Of all the lines below, output only those starting at the one with "ScNi2Al2Si & Cmmm, #65" and ending at the one with "Crystal; System; Functional; Remark; Result", both ends included, exactly as written.
........
Formula & Space group & Case & Functional & Atomic volume [Å³/atom] \\
\hline
Cs2Pd3Se4 & Fmmm, #69 & - & HSEsol & 28.5 \\
PtWSe3 & P3 & - & r2SCAN+rVV10 & 21.1 \\
BiGa3O6 & Pbcm, #57 & no spin & r2SCAN+U+rVV10 & 10.8 \\
SrCuCrF6 & P2_1, #4 & - & r2SCAN+U & 13.1 \\
ordered CaTe0.2S0.8 & R-3m, #166 & - & r2SCAN+rVV10 & 24.5 \\
Cu2MoTe5 & P-1, #2 & - & r2SCAN+rVV10 & 26.8 \\
In8C & Fm-3m & - & DFT (r2SCAN) & 24.2 \\
AgZrNSe & Pmmn, #59 & - & DFT (r2SCAN) & 18.0 \\
CuGa2Si2N5 & P1, #1 & - & DFT (r2SCAN) & 10.3 \\
MgZnNiPtS4 & Pc, #7 & - & r2SCAN+rVV10 & 17.5 \\
Ag4ZnS3 & P2_1, #4 & - & r2SCAN+rVV10 & 18.8 \\
Ti3TaFe2Ru6Ge4 & R-3m, #166 & - & DFT (r2SCAN) & 13.7 \\
Al2HfN3 & P-3m1, #164 & - & DFT (r2SCAN) & 9.4 \\
FeMoF6 & C2/m & - & r2SCAN+U & 15.8 \\
Sr2CoRuO6 & C2/m, #12 & - & r2SCAN+U & 12.0 \\
ScNi2Al2Si & Cmmm, #65 & no spin & DFT (r2SCAN) & 14.4 \\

DFT results

Crystal; System; Functional; Remark; Result
substrate-free ZrO₂ film with a thickness of 3 cation layers, cut parallel to the (010) plane of the polar Pca21 crystal; polar axis ∥ c, adsorbate-free; r²SCAN+rVV10; "not checked against measurements; it may have no barrier to the lower form; only metastable"; "⟨dM–O⟩ for μ_2-O at the lower-E_vac surface 1.99 Å; average net charge from Bader partitioning for oxygen bonded to 2 cations at the surface with the lower vacuum energy level -1.23 e; ⟨dM–O⟩ for μ_4-O at the lower-E_vac surface 2.25 Å; average net charge from Bader partitioning for oxygen bonded to 4 cations at the surface with the lower vacuum energy level -1.37 e"
isolated slab with 5 metal-atom layers built from bulk P21/c Hf₀.₅Zr₀.₅O₂ in the (001) orientation; alternating Hf/Zr atomic layers, clean surfaces; r²SCAN+rVV10; not checked against measurements; "average M–O_2c bond length at the higher-vacuum-level surface 2.03 Å; avg. O Bader charge (bound to 2 cations, higher-E_vac face) -1.28 e; average M–O_3c bond length at the higher-vacuum-level surface 2.06 Å; avg. O Bader charge (bound to 3 cations, higher-E_vac face) -1.28 e; average M–O_4c bond length at the higher-vacuum-level surface 2.24 Å; avg. O Bader charge (bound to 4 cations, higher-E_vac face) -1.37 e"
a free-standing (100) film of 12 cation layers cut from polar orthorhombic (Pmn21) HfO2; indexed on a 3.4 × 5.1 × 3.8 Å cell, bare; r²SCAN+rVV10; not checked against measurements; "avg. bond length of surface O (CN = 2) 2.01 Å; average Bader charge of 2-fold coordinated surface O -1.29 e; avg. bond length of surface O (CN = 3) 2.14 Å; average Bader charge of 3-fold coordinated surface O -1.33 e"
Computed values

formula  symmetry  case  functional  remark  result
TaSi  P-6m2  -  MACE-MPA-0 (machine-learned potential)  doubtful: it relaxed to a cell whose proportions differ from the given one's by over 8%  energy of formation -0.25 eV/atom
Au2RbCsO4  Amm2  at a pressure of 3 GPa  AM05  -  volume 20.9 Å³/atom
CuBaSi2  R-3m  -  GGA-PBEsol  -  resistivity times mean free path, ρλ (in the basal plane) 16.57 10⁻¹⁶ Ω m²; resistivity times mean free path, ρλ (along c) 26.46 10⁻¹⁶ Ω m²; Poisson's ratio (Hill average) 0.287; longitudinal speed of sound in a polycrystal 4.808 km/s; transverse speed of sound in a polycrystal 2.627 km/s; elastic Debye temperature 317.1 K
ordered HgS0.4Te0.6  I-4m2  -  GGA-PBEsol  -  volume 30.6 Å³/atom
Simulation summary

compound  symmetry  case  theory  remark  net magnetic moment [μB/atom]  measured
ZrTaFe2  P4/mmm  cell parameters taken from ZrTaRu2  DFT (r2SCAN)  -  0.50  -
NbAl2Mn3  P4/mmm  -  DFT (PBEsol)  -  0.62  -
Hf4CoAg  P4/mmm  -  rMS-RPBEl  -  0.16  -
V3MoSe2Te6  P3m1  -  rVV10  -  0.25  -
TiIrCoAl  F-43m  at 16 GPa  hybrid DFT (HSE06)  -  0.25  -
Co2CuAl  Fmmm  -  OFR2  -  0.62  -
Ti2VW  Fm-3m  -  optPBE-vdW  -  0.62  -
NiMn  R-3m  -  DFT (PBEsol)  -  0.14  -
L12 MnNi3  Pm-3m  -1% [110] uniaxial strain  TPSS  -  1.27  unstrained MnNi3 (Cu3Au type, Pm-3m): saturation moment per atom = 1.1 μB (0 K, ordered state)
Ni3TeO6-type ScSbMn2O6  -  -  HISS  not the ground state  1.00  -
MnRu2As  Fm-3m  -  DFT (PBEsol)  -  0.98  -
Zr2CrPt  Cmmm  -  DFT (r2SCAN)  -  0.16  -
........
ANSWER BELOW:
ScNi2Al2Si & Cmmm, #65 & no spin & DFT (r2SCAN) & 14.4 \\

DFT results

Crystal; System; Functional; Remark; Result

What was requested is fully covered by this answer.